WHAT THE TASK ASKS
Look through the data below and extract, unchanged, the lines from the one that contains "A: The electron injection barrier is 3.46 eV." to the one that contains "Answer: hole mass 3.21 m0", both included.

DATA TO PROCESS
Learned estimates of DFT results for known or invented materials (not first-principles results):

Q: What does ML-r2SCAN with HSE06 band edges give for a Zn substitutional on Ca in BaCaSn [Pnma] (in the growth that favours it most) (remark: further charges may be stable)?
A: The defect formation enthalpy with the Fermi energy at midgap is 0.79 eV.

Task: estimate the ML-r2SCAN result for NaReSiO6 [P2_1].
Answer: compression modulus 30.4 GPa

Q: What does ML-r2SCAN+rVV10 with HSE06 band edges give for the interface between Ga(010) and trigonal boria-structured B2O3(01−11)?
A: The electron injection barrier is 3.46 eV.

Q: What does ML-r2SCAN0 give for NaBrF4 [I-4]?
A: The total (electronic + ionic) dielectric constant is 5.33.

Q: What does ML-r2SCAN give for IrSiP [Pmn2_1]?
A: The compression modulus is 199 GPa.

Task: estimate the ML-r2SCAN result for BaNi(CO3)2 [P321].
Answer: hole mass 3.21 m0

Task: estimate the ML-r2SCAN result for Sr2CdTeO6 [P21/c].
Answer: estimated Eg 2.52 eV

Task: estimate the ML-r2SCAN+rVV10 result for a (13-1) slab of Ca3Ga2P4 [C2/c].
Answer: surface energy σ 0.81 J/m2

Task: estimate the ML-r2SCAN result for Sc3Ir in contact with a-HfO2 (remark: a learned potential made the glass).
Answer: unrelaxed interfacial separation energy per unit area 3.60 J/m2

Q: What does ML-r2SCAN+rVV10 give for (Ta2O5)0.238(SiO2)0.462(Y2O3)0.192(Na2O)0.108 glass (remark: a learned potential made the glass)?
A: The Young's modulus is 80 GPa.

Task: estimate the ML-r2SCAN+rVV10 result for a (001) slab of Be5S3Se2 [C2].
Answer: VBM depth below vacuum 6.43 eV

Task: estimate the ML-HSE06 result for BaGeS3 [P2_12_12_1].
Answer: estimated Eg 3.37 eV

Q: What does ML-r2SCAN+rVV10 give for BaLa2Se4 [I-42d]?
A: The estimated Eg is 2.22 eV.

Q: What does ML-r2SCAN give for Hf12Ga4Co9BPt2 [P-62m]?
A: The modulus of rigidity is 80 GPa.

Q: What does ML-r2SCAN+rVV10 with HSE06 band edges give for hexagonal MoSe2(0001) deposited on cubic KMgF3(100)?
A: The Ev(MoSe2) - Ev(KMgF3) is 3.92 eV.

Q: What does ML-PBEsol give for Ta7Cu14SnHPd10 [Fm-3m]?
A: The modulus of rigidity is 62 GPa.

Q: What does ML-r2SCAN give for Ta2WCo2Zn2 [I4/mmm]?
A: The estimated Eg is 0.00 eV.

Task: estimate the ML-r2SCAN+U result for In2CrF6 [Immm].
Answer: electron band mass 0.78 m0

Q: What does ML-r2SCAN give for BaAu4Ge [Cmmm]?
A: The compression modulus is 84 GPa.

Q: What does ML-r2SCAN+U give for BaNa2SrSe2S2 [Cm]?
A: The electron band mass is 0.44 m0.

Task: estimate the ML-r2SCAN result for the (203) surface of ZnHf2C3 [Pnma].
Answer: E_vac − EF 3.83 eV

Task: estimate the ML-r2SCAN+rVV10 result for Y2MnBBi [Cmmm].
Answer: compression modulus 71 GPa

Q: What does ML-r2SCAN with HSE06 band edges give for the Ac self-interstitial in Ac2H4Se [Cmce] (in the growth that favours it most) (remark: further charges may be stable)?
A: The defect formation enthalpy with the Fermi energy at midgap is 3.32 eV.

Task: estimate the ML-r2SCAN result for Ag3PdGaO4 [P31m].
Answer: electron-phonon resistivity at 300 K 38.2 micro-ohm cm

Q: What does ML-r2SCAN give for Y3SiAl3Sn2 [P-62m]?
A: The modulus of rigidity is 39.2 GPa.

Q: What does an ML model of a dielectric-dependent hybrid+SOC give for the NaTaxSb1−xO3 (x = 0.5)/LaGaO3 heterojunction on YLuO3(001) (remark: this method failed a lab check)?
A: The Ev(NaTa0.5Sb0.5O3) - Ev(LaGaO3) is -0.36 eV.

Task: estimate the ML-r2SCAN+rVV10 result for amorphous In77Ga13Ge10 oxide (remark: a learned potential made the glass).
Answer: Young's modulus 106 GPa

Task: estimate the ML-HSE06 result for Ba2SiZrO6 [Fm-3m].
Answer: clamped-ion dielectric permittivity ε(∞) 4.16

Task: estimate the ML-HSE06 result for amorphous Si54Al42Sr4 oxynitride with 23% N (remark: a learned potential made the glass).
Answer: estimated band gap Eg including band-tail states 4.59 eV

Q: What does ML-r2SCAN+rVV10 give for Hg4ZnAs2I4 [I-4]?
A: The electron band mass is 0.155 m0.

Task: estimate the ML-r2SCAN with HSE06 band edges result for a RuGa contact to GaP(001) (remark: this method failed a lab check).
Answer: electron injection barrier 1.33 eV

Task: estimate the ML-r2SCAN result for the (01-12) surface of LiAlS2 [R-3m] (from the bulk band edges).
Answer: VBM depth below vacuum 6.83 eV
==
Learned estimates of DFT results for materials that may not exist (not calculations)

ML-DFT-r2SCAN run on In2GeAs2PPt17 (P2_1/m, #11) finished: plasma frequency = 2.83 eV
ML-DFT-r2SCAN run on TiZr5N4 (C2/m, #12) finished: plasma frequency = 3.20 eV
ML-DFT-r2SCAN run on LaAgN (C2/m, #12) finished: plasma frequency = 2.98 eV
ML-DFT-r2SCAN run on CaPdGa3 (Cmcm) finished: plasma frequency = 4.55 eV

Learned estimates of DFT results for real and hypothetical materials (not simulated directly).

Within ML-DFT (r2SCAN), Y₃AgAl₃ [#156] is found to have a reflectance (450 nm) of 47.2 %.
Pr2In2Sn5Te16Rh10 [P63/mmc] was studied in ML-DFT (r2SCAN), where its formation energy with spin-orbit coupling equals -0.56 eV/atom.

REPLY TO THE TASK
A: The electron injection barrier is 3.46 eV.

Q: What does ML-r2SCAN0 give for NaBrF4 [I-4]?
A: The total (electronic + ionic) dielectric constant is 5.33.

Q: What does ML-r2SCAN give for IrSiP [Pmn2_1]?
A: The compression modulus is 199 GPa.

Task: estimate the ML-r2SCAN result for BaNi(CO3)2 [P321].
Answer: hole mass 3.21 m0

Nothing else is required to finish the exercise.